Your task
The lines to be copied are those below that contain "atom".

Information
-- Opening Marker --
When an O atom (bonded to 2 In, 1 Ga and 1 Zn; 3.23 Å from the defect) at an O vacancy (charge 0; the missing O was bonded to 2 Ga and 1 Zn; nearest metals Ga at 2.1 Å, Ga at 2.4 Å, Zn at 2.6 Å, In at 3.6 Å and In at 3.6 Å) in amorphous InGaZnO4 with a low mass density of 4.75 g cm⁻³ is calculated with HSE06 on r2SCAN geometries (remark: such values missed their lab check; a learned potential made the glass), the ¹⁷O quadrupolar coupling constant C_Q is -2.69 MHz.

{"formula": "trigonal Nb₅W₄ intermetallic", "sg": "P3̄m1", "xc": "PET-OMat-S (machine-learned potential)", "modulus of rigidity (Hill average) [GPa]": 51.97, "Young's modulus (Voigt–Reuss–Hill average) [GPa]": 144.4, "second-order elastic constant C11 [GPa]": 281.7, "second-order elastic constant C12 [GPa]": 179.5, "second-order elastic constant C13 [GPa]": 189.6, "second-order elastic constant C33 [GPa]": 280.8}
-- Closing Marker --
-- Opening Marker --
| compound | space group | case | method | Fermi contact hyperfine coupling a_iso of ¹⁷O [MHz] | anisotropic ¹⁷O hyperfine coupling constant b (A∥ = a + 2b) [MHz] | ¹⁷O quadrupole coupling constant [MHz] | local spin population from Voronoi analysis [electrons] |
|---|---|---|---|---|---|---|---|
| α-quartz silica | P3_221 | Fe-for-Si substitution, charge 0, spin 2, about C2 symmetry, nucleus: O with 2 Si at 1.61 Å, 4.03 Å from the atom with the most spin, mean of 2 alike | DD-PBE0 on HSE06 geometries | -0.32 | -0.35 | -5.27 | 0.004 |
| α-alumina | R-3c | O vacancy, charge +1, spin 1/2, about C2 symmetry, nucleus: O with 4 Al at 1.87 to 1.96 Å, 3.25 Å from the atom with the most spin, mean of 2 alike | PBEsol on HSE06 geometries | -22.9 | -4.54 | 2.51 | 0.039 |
-- Closing Marker --
Solution to this exercise
When an O atom (bonded to 2 In, 1 Ga and 1 Zn; 3.23 Å from the defect) at an O vacancy (charge 0; the missing O was bonded to 2 Ga and 1 Zn; nearest metals Ga at 2.1 Å, Ga at 2.4 Å, Zn at 2.6 Å, In at 3.6 Å and In at 3.6 Å) in amorphous InGaZnO4 with a low mass density of 4.75 g cm⁻³ is calculated with HSE06 on r2SCAN geometries (remark: such values missed their lab check; a learned potential made the glass), the ¹⁷O quadrupolar coupling constant C_Q is -2.69 MHz.
| α-quartz silica | P3_221 | Fe-for-Si substitution, charge 0, spin 2, about C2 symmetry, nucleus: O with 2 Si at 1.61 Å, 4.03 Å from the atom with the most spin, mean of 2 alike | DD-PBE0 on HSE06 geometries | -0.32 | -0.35 | -5.27 | 0.004 |
| α-alumina | R-3c | O vacancy, charge +1, spin 1/2, about C2 symmetry, nucleus: O with 4 Al at 1.87 to 1.96 Å, 3.25 Å from the atom with the most spin, mean of 2 alike | PBEsol on HSE06 geometries | -22.9 | -4.54 | 2.51 | 0.039 |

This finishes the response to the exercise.